Task goal
Write out the entries below exactly, from the first line to the one with "separation | 0.5 |", both ends included.

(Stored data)
**********

Estimated by a model fitted to DFT

| formula | theory | remark | ideal work of separation (W_sep) [J m-2] |
|---|---|---|---|
| BaSiN2(010) with a Mn3Ga(001) overlayer | ML-r²SCAN+rVV10 | this method failed a lab check: work of separation | 0.5 |
| I41/amd Mo2N(001) on P6222 TaGe2(0001) | ML-r²SCAN+rVV10 | - | 3.4 |
| BaCu2Se2(001) with a bcc W(110) overlayer | ML-r²SCAN+rVV10 | this method failed a lab check: work of separation | 2.9 |
| Y2SiO5(20-1) with a hexagonal La(0001) overlayer | ML-r²SCAN+rVV10 | this method failed a lab check: work of separation | 1.4 |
These calculated values have been blurred a little, so none is exact.

Applied to a Σ19(331) grain boundary in Ir with O in hole 1, approximate DFT (r2SCAN) gives the segregation energy per defect as about -1.5 eV.
According to approximate hybrid DFT (HSE06), the partition energy (inside AlAs less inside GaAs) for nitrogen occupying the arsenic site at the boundary between the AlAs layer and the underlying GaAs(001) (1.56 × 10¹⁴ atoms per square centimeter) equals about -1.14 eV.
In approximate r2SCAN (VASP, on a learned potential's structure, cutoff ev: 450, mesh ang: 32, semicore: True), the segregation energy per defect associated with a (11-22) grain boundary in ruthenium doped interstitially with oxygen at position 3 is -0.65 eV.
The predicted upper bound on the migration barrier (in all three dimensions) for Ge migration by the interstitial mechanism in La2O3 (P-3m1, hexagonal, charge 0) (remark: The lowest form's or the saddle's largest moves, in the smaller cell and then in HSE06, add up to over 0.8 Å, so HSE06's value is less sure), using approximate DFT (r2SCAN), is 1.8 eV.
According to approximate DFT (r2SCAN), the segregation energy per defect for the Σ9(221) rhodium grain boundary containing an interstitial carbon impurity at position 1 equals about -0.3 eV.
[approximate DFT (r2SCAN)] The partition energy (inside In0.5Al0.5P less inside In0.5Ga0.5P) for antimony occupying the phosphorus site at the boundary between the In0.5Al0.5P layer and the underlying In0.5Ga0.5P(001) (1.55 × 10¹⁴ atoms per square centimeter) is 0.3 eV.
Our approximate DFT (r2SCAN) estimate of the segregation energy (from the interior of AlN) for Mg substituting for Al or Ga at the AlN/GaN(0001) interface (2.85 × 10¹⁴ atoms per square centimeter) is about -0.19 eV.
Here the segregation energy (from the interior of GaAs) for Cu_i at the Al0.25Ga0.75As/GaAs(001) heterointerface (1.56 × 10¹⁴ atoms per square centimeter) is given by approximate hybrid DFT (HSE06) as about -0.10 eV.
This section concerns diffusion of interstitial chromium in cubic yttrium aluminium garnet (Y3Al5O12) (Ia-3d, No. 230, garnet, q=+3, unpaired electrons: 3), whose migration barrier (in all three dimensions) in approximate hybrid DFT (HSE06) is about 1.57 eV.

To the reader: each result here is what a machine-learned model estimates the named functional would give, not a calculation or measurement. Some random noise has been added.

System: the titanium-scandium pair (Tiᵢ–Scᵢ) in B4 ZnO; functional: ML-estimated HSE06; pairing energy (neutral defects, positive means attraction): about -0.3 eV.
Applied to Si-site Mg neighboring Ge-site Nb in zinc-blende Si₀.₅Ge₀.₅ (an ordered alloy), ML-estimated HSE06 gives the binding energy Eb (energy cost of separating the pair) for neutral pair from neutral constituents as 1.9 eV.
The ML-estimated HSE06 data give the binding energy (positive if they attract) (between neutral defects) for the Zn–Cu complex (Zn_{i}–Cu_{i}) in rutile GeO2 as about -0.1 eV.
The interstitial trapping energy obtained with ML-estimated HSE06 for the vacancy-centred In4V cluster in diamond-cubic Ge (Fd-3m) after capturing interstitial Au (remark: all defects neutral) is about 2.27 eV.
If ML-estimated r2SCAN is used for Pt at an interstitial site where Y2In meets SiGe(100) (remark: an idealized interface), the resulting bulk-to-interface segregation energy is -3.7 eV.
Note on an overlayer of Ir(111) on Pd2Si(11-21) (Fe2P type) with S at a dose of 9.4e14 cm^-2 at the buried interface (remark: this method has passed no lab check, and failed one on pairs that react): relaxed work of adhesion with ML-estimated r2SCAN+rVV10 is 1.1 J/m2.
The ML-estimated HSE06 data give the interstitial-to-cluster binding energy for a dopant-vacancy complex of composition Sn2V in diamond-cubic Ge (Fd-3m) with the C_i defect attached (remark: all defects neutral) as 4.6 eV.
The ML-estimated r2SCAN prediction for the work of separation of a layer of Mo(110) on a substrate of LaAlO3(10-10) (rhombohedral perovskite type) with 8.6e14 atoms/cm² of Cl sandwiched between them (remark: not checked against measurements) is 0.23 J/m2.
Using ML-estimated r2SCAN, we find that the interfacial segregation energy for the S interstitial at the buried interface of NiGe-covered SiGe(100) (remark: an idealized interface) is -3.1 eV.
For reference, the ML-estimated r2SCAN relaxed adhesion energy (work per area to split the interface, minimized over which surface keeps the impurity) for a layer of Au(111) on a substrate of Mo-terminated Mo2B(001) (CuAl2 type) with 1.1e15 atoms/cm² of Cl sandwiched between them (remark: not checked against measurements) is about 0.09 J/m2.
Turning to an interstitial Ru atom bound to the Ge2V complex in silicon (remark: all defects neutral), the ML-estimated HSE06 interstitial trapping energy amounts to 4.0 eV.
The ML-estimated r2SCAN value of the interface segregation energy for the Ta_i defect at the interface that Si(111) forms with PdGe (remark: an idealized interface) is -2.3 eV.
Based on ML-estimated HSE06, the association energy (positive = bound) for neutral pair from neutral constituents for a complex of Li in an interstitial position and a Be-on-Si substitution in 4H-silicon carbide is estimated at 3.4 eV.
For Cu(001) in contact with TiSi-terminated Ti5Si3(0001) (Mn5Si3 type) across an interface containing a sheet density of 8.4e14 N atoms per cm² (remark: this method has passed no lab check, and failed one on pairs that react), the relaxed adhesion energy (work per area to split the interface, minimized over which surface keeps the impurity) expected from ML-estimated r2SCAN+rVV10 is 1.25 J/m2.
Approximate values: calculated results with some random noise added.

The table lists the approximate r²SCAN ΔG$_{seg}$ at grain boundaries for bismuth in rhodium at 450 K as about -0.8 eV.
The energy barrier for migration along [0 0 1] for interstitial La diffusion in β-Si$_3$N$_4$ (P6$_3$/m, triply positive), according to approximate HSE06, is about 0.03 eV.
The three-dimensional migration energy obtained with approximate r²SCAN for W migration by the interstitial mechanism in ZnTe (F-43m, zinc-blende, charge 0, unpaired electrons: 4) (remark: The search reached its limit of time before it had tried every likely hop, so a lower path is likelier than usual) is 0.54 eV.
Approximate r²SCAN puts the three-dimensional diffusion barrier (upper limit) for interstitial Pt diffusion in β-Ga$_2$O$_3$ (C2/m, net charge 0) at 2.71 eV.
With approximate r2SCAN (VASP, relaxed), the energy change on segregation from the bulk for S for Si in plane 5 (site 1, with 1 Ge and 3 Si as neighbours) at a contact of amorphous Ti0.62(Si,Ge)0.38 on Si0.5Ge0.5, sample 3 is about -1.08 eV.
Note on the In$_{0.25}$Al$_{0.75}$N/In$_{0.25}$Al$_{0.625}$Ga$_{0.125}$N interface, strained to GaN (0001) (remark: this method failed a lab check: barrier for holes): valence band discontinuity ΔE$_v$ (positive if higher in In$_{0.25}$Al$_{0.75}$N) with approximate HSE06 + SOC is 0.1 eV.
Going by approximate HSE06, the binding energy of the complex (neutral pair from neutral constituents, energy released on pairing) for Al on Zr's site next to Ta on Zr's site in monoclinic ZrO2 (P21/c) should be 3.6 eV.
In the case of a pair made of a Sb atom occupying a Si lattice site and a C atom occupying a Si lattice site in zincblende SiGe (F$\bar{4}$3m, modeled as an ordered alloy) (remark: C_Si–Sb_Si(+1) can rearrange into a lower defect; C_Si(0) can rearrange into a lower defect), the binding energy of the complex (neutral pair from neutral constituents, energy released on pairing) from approximate HSE06 is 0.3 eV.
Entry for substitutional As on Si site 1 (1 Ge and 3 Si neighbors) in layer 5 of the a-Ti$_{0.33}$(Si,Ge)0.67/Si$_{0.5}$Ge$_{0.5}$ interface (sample 4): approximate r2SCAN (Ansatz, unrelaxed) energy change on segregation from the bulk = 0.07 eV.
Approximate r²SCAN puts the dopant–vacancy binding energy (positive for a bound pair) for Pd migration by the vacancy mechanism in W (Im-3m, bcc, on W's site, paired with a vacancy of W) at about 0.71 eV.
Property: conduction band discontinuity ΔE$_c$ (positive if higher in AlAs$_{0.9375}$P$_{0.0625}$); system: In0.9375Ga0.0625P/AlAs0.9375P0.0625 on GaAs0.6875Sb0.3125(001); approximate HSE06 + SOC value: about 0.45 eV.
The conduction band discontinuity ΔE$_c$ (positive if higher in Hf$_{0.6}$Ta$_{0.4}$O$_{1.6}$N$_{0.4}$) that approximate r2SCAN with hybrid band edges assigns to a 4H-SiC channel with a Hf$_{0.6}$Ta$_{0.4}$O$_{1.6}$N$_{0.4}$ dielectric (remark: a learned potential made the glass; this method failed a lab check: barrier for electrons) is -0.1 eV.
The approximate HSE06 number for the (-/0) charge transition level above the VBM of a pair made of a C atom occupying a N lattice site and B on the N site in h-BN (P6$_3$/mmc) is about 3.24 eV.
This section concerns RhIn on top of Ga$_2$AsP (001) (remark: this method failed its lab check), whose φ$_{Bn}$ in approximate r2SCAN with HSE06 band edges is 1.21 eV.
Approximate r2SCAN+rVV10 predicts the separation work for PtSb (10$\bar{1}$0)/AlN (11$\bar{2}$0) (remark: this method failed a lab check: work of separation) to be 1.1 J m⁻².
Our approximate r2SCAN (VASP, relaxed) estimate of the energy change on segregation from the bulk for S for Ge in plane 2 (site 3, with 1 Ti, 3 Ge and 1 Si as neighbours) at a contact of amorphous Ti0.50(Si,Ge)0.50 on Si0.5Ge0.5, wide sample 5 is -1.5 eV.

**********

Response area
Estimated by a model fitted to DFT

| formula | theory | remark | ideal work of separation (W_sep) [J m-2] |
|---|---|---|---|
| BaSiN2(010) with a Mn3Ga(001) overlayer | ML-r²SCAN+rVV10 | this method failed a lab check: work of separation | 0.5 |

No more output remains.